> [ACTION ITEM]: Report every line of the records beneath this task that holds the string "film".

> [EXTRACTED ENTRIES]:
First-principles data

[r²SCAN] Ta3Nb4Pd in Pmmm: average Bader charge of Ta = -0.04 e, average Bader charge of Nb = 0.34 e, average Bader charge of Pd = -1.24 e
[r²SCAN] V₂FePd₅ in Pbam, No. 55: magnetization = 0.071 T, spin polarization of the density of states at the Fermi level = 75 %
[r²SCAN] Rh₃IrPt₂ in P4/mmm, No. 123: Rh 4d projected DOS at the Fermi level (states/eV per Rh atom) = 1.27, Ir 5d projected DOS at the Fermi level (states/eV per Ir atom) = 0.99, Pt 5d projected DOS at the Fermi level (states/eV per Pt atom) = 0.89
[r²SCAN] Ti₃NiIr₂In₂Al in Amm2, No. 38: n(In 5s) per atom summed over filled states = 1.1, barycentre of the filled part of the In 5s band referenced to the Fermi energy = -6.58 eV, n(In 5p) per atom summed over filled states = 2.5, barycentre of the filled part of the In 5p band referenced to the Fermi energy = -3.44 eV, n(Al 3p) per atom summed over filled states = 2.4, barycentre of the filled part of the Al 3p band referenced to the Fermi energy = -3.57 eV
[r²SCAN] Zr₈In in I4/mmm, No. 139: bulk modulus = 94 GPa
[r²SCAN] Sc₆Ag₅Al in Cmmm, No. 65: bare conduction-electron plasma energy Ep = 3.44 eV, lowest bare plasma energy over all polarisations = 3.16 eV, lowest plasmon energy = 11.49 eV, plasmonic figure of merit −ε′/ε″ at 633 nm = 0.19, total solar absorptance of an opaque surface = 44 %, fraction of daylight transmitted by a 10-nm-thick film = 43 %
[r2SCAN+rVV10] Ag2Mg3Br8 in C2/m: energy separation between the two highest valence bands = 0.00 eV
[r²SCAN] BaSrBr₂F₂ in P4mm, No. 99: average Bader volume of Ba = 23.9 Å³, average Bader volume of Sr = 18.1 Å³, average Bader volume of Br = 35.8 Å³, average Bader volume of F = 14.3 Å³
[r²SCAN] YSc₂B₆ in P6/mmm, No. 191: reflectivity for light of wavelength 450 nm = 39 %, reflectivity for light of wavelength 550 nm = 37 %, reflectivity for light of wavelength 633 nm = 36 %, reflectivity for light of wavelength 650 nm = 35 %
[HSE] Na₂FeAlSi₄O₁₂ in C2, No. 5: calculated band gap = 4.3 eV
[HSE] yttrium sulfide (Y₂S₃) in C2/c, No. 15: calculated Eg^dir = 2.71 eV, calculated SOC-corrected band gap = 2.66 eV; vs experiment: Y2S3 (monoclinic, P21/m): band gap 2.58 eV
[r2SCAN+rVV10] Y₄PTe₂Se in P2/m, No. 10: barycentre of the filled part of the Te 5p band referenced to the Fermi energy = -4.10 eV, n(Se 4p) per atom summed over filled states = 4.6, barycentre of the filled part of the Se 4p band referenced to the Fermi energy = -5.19 eV
[r2SCAN+rVV10] C₅H₆O₇U in P2₁, No. 4: formation energy = -1.2 eV per atom
[r²SCAN] La8AgIn2 in Immm: Fermi-level density of states = 1.07 per eV per atom
[r²SCAN] La₂IrCu in P4/mmm, No. 123: n(La 5d) per atom summed over filled states = 2.2, barycentre of the filled part of the La 5d band referenced to the Fermi energy = -2.54 eV, n(La 4f) per atom summed over filled states = 0.2, barycentre of the filled part of the La 4f band referenced to the Fermi energy = -1.94 eV, n(Ir 5d) per atom summed over filled states = 8.0, barycentre of the filled part of the Ir 5d band referenced to the Fermi energy = -2.40 eV
[r2SCAN+rVV10] RbEuAsS₃ in P2₁/c, No. 14: mean energy of the filled arsenic 4s states measured from the valence band edge = -12.31 eV, n(As 4p) per atom summed over filled states = 2.8, n(S 3p) per atom summed over filled states = 4.7, mean energy of the filled sulfur 3p states measured from the valence band edge = -4.00 eV
[r²SCAN] Sr2AgAu3As4 in P-4m2: worst-axis ρ0λ = 44.7 ×10⁻¹⁶ Ω m²
[r2SCAN+rVV10] Ac₃N₃Br in R-3, No. 148: formation energy = -1.5 eV per atom
[r²SCAN] CaRhIn in P-62m, No. 189: ε1 at 633 nm = -6.7, optical dielectric constant (imaginary part, 633 nm) = 20
[r²SCAN] Cs2AgMg2F7 in I4/mmm: energy above the ground-state hull = 30 meV per atom, atomisation energy per atom = 4.24 eV per atom, calculated density = 4.92 g/cm3
[r2SCAN+U] Ba5Co4MnO14 in P21: n(O 2p) per atom summed over filled states = 5.1, mean energy of the filled oxygen 2p states measured from the valence band edge = -2.80 eV
[r²SCAN] Tb₃Pd₇P₄ in C2/m, No. 12: CIE 1976 lightness = 71, a* (CIELAB colour) = 1, CIE b* = -1, chroma C* = 1
[r²SCAN] Hf₂FeSi₂ in C2/m, No. 12: elastic stiffness C44 = 116 GPa, elastic stiffness C55 = 105 GPa, elastic stiffness C66 = 122 GPa, elastic stiffness C15 = -10.0 GPa, elastic stiffness C25 = 8.9 GPa, elastic stiffness C35 = 7.0 GPa
[r2SCAN+rVV10 shifted to the HSE06 gap] ScGa₂Br₅ in C2/c, No. 15: refractive index n (λ → ∞) = 2.24, high-frequency dielectric constant = 5.00, index of refraction n for 589 nm light = 2.38, long-wavelength birefringence = 0.051, Δn at 589 nm = 0.076, Abbe number Vd = 11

First-principles data

According to r2SCAN, the (201) AlNb6Rh surface (Pm-3) has a surface energy of 2.40 J/m2.

At the Boltzmann equation in the hybrid HSE06 level, CdZnSe2 (I-42d) (temperature: 300) shows a mean lattice thermal conductivity in HSE06 at 300 K of 6.6 W/(m K), a lattice thermal conductivity in its worst direction at 300 K by the Boltzmann equation in HSE06 of 6.39 W/(m K), a ratio of the best direction's lattice thermal conductivity to the worst's at 300 K by the Boltzmann equation in HSE06 of 1.06, a mean width of the phonons, as a share of their frequency, at 300 K by the Boltzmann equation in HSE06 of 1.61 % and a share of the lattice thermal conductivity that is tunnelling between modes at 300 K by the Boltzmann equation in HSE06 of 2.02 %.

According to r2SCAN, CaP2S4Y5 (C2/m) has a least plasma energy over polarisations of 4.42 eV, a ratio of the second-greatest to the greatest of the three principal plasma energies of 0.90, a share of sunlight that a flat surface absorbs of 47 %, a transmittance of daylight through a film 10 nm thick of 90 %, a plasmonic quality −ε1/ε2 at 633 nm of 0.07 and a reflectance at 633 nm of 19 %.

At the r2SCAN level, Fe2Pd (P4/mmm) shows a density of 9.18 g/cm³, an energy above competing phases of 15 meV/atom, a cohesive energy of 4.55 eV/atom and a states at Fermi level of 0.57 per eV per atom.

According to r2SCAN, the (110) BeTe2Zn surface (Pna2_1) has a surface energy of 0.33 J/m2.

According to r2SCAN, Be2Ni3Si4 (Imm2) has a density of 4.65 g/cm³, an energy above competing phases of 69 meV/atom, a cohesive energy of 4.80 eV/atom and a states at Fermi level of 0.35 per eV per atom.

At the r2SCAN level, D019 Co3Pt shows a formation energy of -0.12 eV/atom.

At the r2SCAN level, delafossite AlAuO2 (R-3m) shows a mean linear thermal expansion at 300 K in the full quasi-harmonic approximation by r2SCAN of 7.4 10⁻⁶/K, a share of the positive part of the expansion at 300 K that modes with a negative Grüneisen parameter cancel, by r2SCAN of 0.00 % and a ratio of the lattice thermal conductivity to the linear expansion at 300 K in r2SCAN of 5.31 MW/m.

At the r2SCAN level, LiGaTi2O6 (Cm) shows a bulk modulus of 139 GPa.

According to r²SCAN, from the elastic constants, HfO4Si (I4_1/amd) has a longitudinal sound speed of a polycrystal of 7.49 km/s, a shear sound speed of a polycrystal of 4.06 km/s and a Debye temperature from the elastic constants of 602 K.

At the r2SCAN level, BaCd2Mg2Te5 (P-4m2) shows a formation energy of -1.03 eV/atom.

According to r²SCAN+rVV10, Ba4Bi2S (Pbam) has a theoretical band gap of 0.35 eV.

At the r2SCAN level, MgCdZnAs2 (I41/acd) shows a shear modulus of 25 GPa and a Young's modulus of 66 GPa.

According to r2SCAN, BaLi3Mg2Sb4Y (P2_1/m) has a formation energy of -0.95 eV/atom.

According to a learned potential, on a structure that the potential relaxed and DFT didn't, FeBeB (Cmcm) has a volume by a learned potential, on a structure that it relaxed and DFT didn't of 7.85 Å³ per atom, a formation energy by a learned potential, on a structure that it relaxed and DFT didn't of -0.235 eV per atom and an energy above rivals by a learned potential, on a structure that it relaxed and DFT didn't of 37 meV per atom.

According to r2SCAN, NaBa2Nb4O12 (P4/mmm) has a bulk modulus of 198 GPa.

According to r2SCAN, RbBa2TiO4F (I4/mcm) has a formation energy of -3.19 eV/atom.

At the time-dependent r²SCAN level, BaBe2S3 (Cmcm) shows a main peak of electron energy loss by TDDFT of 23.2 eV.

According to HSE06, Al6Ni7O18Sr (P-1) (temperature: 300) (remark: without scattering by spins) has a lattice thermal conductivity in its best direction at 300 K by the Boltzmann equation in HSE06 of 4.69 W/(m K), a mean lattice thermal conductivity with one isotope of each element at 300 K by the Boltzmann equation in HSE06 of 3.83 W/(m K), a lattice thermal conductivity along a at 300 K by the Boltzmann equation in HSE06 of 4.32 W/(m K), a lattice thermal conductivity along b at 300 K by the Boltzmann equation in HSE06 of 3.94 W/(m K) and a lattice thermal conductivity along c at 300 K by the Boltzmann equation in HSE06 of 3.47 W/(m K).

At the r2SCAN level, RbNb3Se3 (P21/m) shows a lowest optical vibration at Γ of -25 cm⁻¹ and a highest vibration at Γ, without the longitudinal shift of 258 cm⁻¹.

According to HSE06, Cs2GeTe3 (P-1) has a theoretical band gap of 1.65 eV.

According to r2SCAN, B4CoMn3 (Cmc2_1) has a density of 6.74 g/cm³, an energy above competing phases of 35 meV/atom, a cohesive energy of 5.29 eV/atom and a states at Fermi level of 0.39 per eV per atom.

At the r2SCAN level, O6SiTa3 (R-3m) shows a shear modulus of 74 GPa and a Young's modulus of 192 GPa.

According to r2SCAN, Si2(CN2)N2 (Cmc21) has a formation energy of -0.77 eV/atom.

Sc8Si3Te4S in R-3m was studied in r2SCAN, where its lightness in the CIE L*a*b* color space equals 68, its color coordinate a* equals 6, its yellowness (b*) equals 1 and its CIELAB chroma equals 6. Cs2Zn3NpF12 in R-3m was studied in r2SCAN, where its theoretical energy gap equals 1.68 eV. Within r²SCAN+rVV10, Rb₈H₃Cl₄F in R3̄m is found to have an energy offset between the first and second valence bands of 0.00 eV. Within r2SCAN, SnZnRh₂ in Fm3̄m is found to have an interband contribution to ε_2 at 0.5 eV of 12, an interband contribution to ε_2 at 0.75 eV of 21, an interband contribution to ε_2 at 1 eV of 19, an interband contribution to ε_2 at 1.25 eV of 17, an interband contribution to ε_2 at 1.5 eV of 16 and an interband contribution to ε_2 at 2 eV of 16. Ga₂CaTe₄ in Cccm was studied in r²SCAN+rVV10 shifted to the HSE06 gap, where its refractive index n (λ → ∞) equals 2.98, its clamped-ion dielectric permittivity ε(∞) equals 8.88, its index of refraction n for 589 nm light equals 3.56, its long-wavelength refractive-index anisotropy equals 0.349, its 589 nm birefringence equals 0.435 and its threshold energy for direct absorption of 1 per micrometer equals 2.20 eV. Sn₂PtMg in Cmcm was studied in r2SCAN, where its ΔH_f equals -0.41 eV atom⁻¹. Pb₃SbBr₃ in P2₁/m was studied in r²SCAN+rVV10, where its occupied Sb 5p band center relative to the valence band maximum equals -2.02 eV, its n(Br 4p) per atom summed over filled states equals 5.4 and its occupied Br 4p band center relative to the valence band maximum equals -3.39 eV. K2NpSbSe4 in P2/m was studied in r²SCAN+rVV10, where its nearest-neighbour bond length d(Sb–Se) equals 2.90 Å, its nearest-neighbour bond length d(Np–Se) equals 2.94 Å and its nearest-neighbour bond length d(K–Se) equals 3.27 Å. Within r2SCAN, ReSr₂O₃N in Cmcm is found to have a magnetization M of 0.06 Bohr magnetons per atom. UPtSn in P-62m was studied in r2SCAN, where its mean U Bader volume equals 21.6 Å3, its mean Pt Bader volume equals 24.8 Å3 and its mean Sn Bader volume equals 21.5 Å3. V₆Cu₂O₁₅ in P1̄ was studied in r²SCAN+U, where its stiffness matrix element C44 equals 40.4 GPa, its stiffness matrix element C55 equals 40.2 GPa, its stiffness matrix element C66 equals 45.3 GPa, its stiffness matrix element C14 equals -2.2 GPa, its stiffness matrix element C15 equals 2.6 GPa and its stiffness matrix element C16 equals -4.9 GPa. P₁₁H₃ in Cm was studied in r²SCAN+rVV10, where its theoretical direct band gap equals 1.51 eV. Within r2SCAN, Sr2Au5Sn2 in C2/m is found to have a Sr 4d partial density of states at the Fermi level per eV per Sr atom of 0.41, an Au 5d partial density of states at the Fermi level per eV per Au atom of 0.073, a Sn 5s partial density of states at the Fermi level per eV per Sn atom of 0.065 and a Sn 5p partial density of states at the Fermi level per eV per Sn atom of 0.62. Within r2SCAN, Ba2Ag5Ga4 in C2/m is found to have a n(Ga 4p) per atom summed over filled states of 2.7 and a barycentre of the filled part of the Ga 4p band referenced to the Fermi energy of -2.94 eV. Cu4Au3Zn4 in Immm was studied in r2SCAN, where its mean Cu Bader volume equals 12.1 Å3, its mean Au Bader volume equals 18.9 Å3 and its mean Zn Bader volume equals 12.1 Å3. GaIr₂CaP in P4/nmm was studied in r2SCAN, where its ε′(633 nm) equals 0.80 and its imaginary dielectric function ε_2(633 nm) equals 15. Fe₄WTi in F4̄3m was studied in r2SCAN, where its magnetization M equals 1.49 Bohr magnetons per atom. nickel diarsenide (NiAs₂) in Pbca was studied in r2SCAN, where its electric field gradient (EFG) V_zz at nickel nuclei equals -1.73 ×10²¹ V/m², its EFG asymmetry parameter η at the Ni site equals 0.67, its Ni quadrupolar coupling magnitude equals 6.78 MHz and its highest ν_NQR(Ni) equals 3.64 MHz. Within r2SCAN, AgPdSrBa in Amm2 (remark: metallic, and in good metals electrons carry most of the heat) is found to have an electronic thermal conductivity LσT at 300 K (Wiedemann–Franz) of 39 W/m-K, a Pugh ratio (K/G) of 2.03, a longitudinal speed of sound of 3.01 km s⁻¹, a v_t of 1.64 km s⁻¹, an average sound velocity of 1.83 km s⁻¹, a θ_D of 173 K and a κ_L,min of 0.35 W/m-K. Within r2SCAN, AgYBaO₃ in P2₁/m is found to have a n(O 2p) per atom summed over filled states of 5.1 and an occupied O 2p band center relative to the valence band maximum of -1.75 eV. Within r²SCAN+rVV10, SnTe₃ in P4/nmm is found to have a ΔH_f of -0.09 eV atom⁻¹. Ni₅CoV₂ in Pbam was studied in r2SCAN, where its volume magnetization μ_0M equals 0.16 T and its degree of spin polarisation at the Fermi energy equals 94 %. K₄O₂F₆ in P1̄ was studied in r2SCAN, where its electric field gradient (EFG) V_zz at oxygen nuclei equals 8.00 ×10²¹ V/m², its EFG asymmetry parameter η at the O site equals 0.42, its O quadrupolar coupling magnitude equals 4.95 MHz and its highest ν_NQR(O) equals 1.44 MHz. Within r2SCAN, ThCr2Si2-type Ir₂YSi₂ is found to have an Y 4d partial density of states at the Fermi level per eV per Y atom of 0.56, an Ir 5d partial density of states at the Fermi level per eV per Ir atom of 0.29 and a Si 3p partial density of states at the Fermi level per eV per Si atom of 0.19.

> [ANSWER SECTION]:
[r²SCAN] Sc₆Ag₅Al in Cmmm, No. 65: bare conduction-electron plasma energy Ep = 3.44 eV, lowest bare plasma energy over all polarisations = 3.16 eV, lowest plasmon energy = 11.49 eV, plasmonic figure of merit −ε′/ε″ at 633 nm = 0.19, total solar absorptance of an opaque surface = 44 %, fraction of daylight transmitted by a 10-nm-thick film = 43 %
According to r2SCAN, CaP2S4Y5 (C2/m) has a least plasma energy over polarisations of 4.42 eV, a ratio of the second-greatest to the greatest of the three principal plasma energies of 0.90, a share of sunlight that a flat surface absorbs of 47 %, a transmittance of daylight through a film 10 nm thick of 90 %, a plasmonic quality −ε1/ε2 at 633 nm of 0.07 and a reflectance at 633 nm of 19 %.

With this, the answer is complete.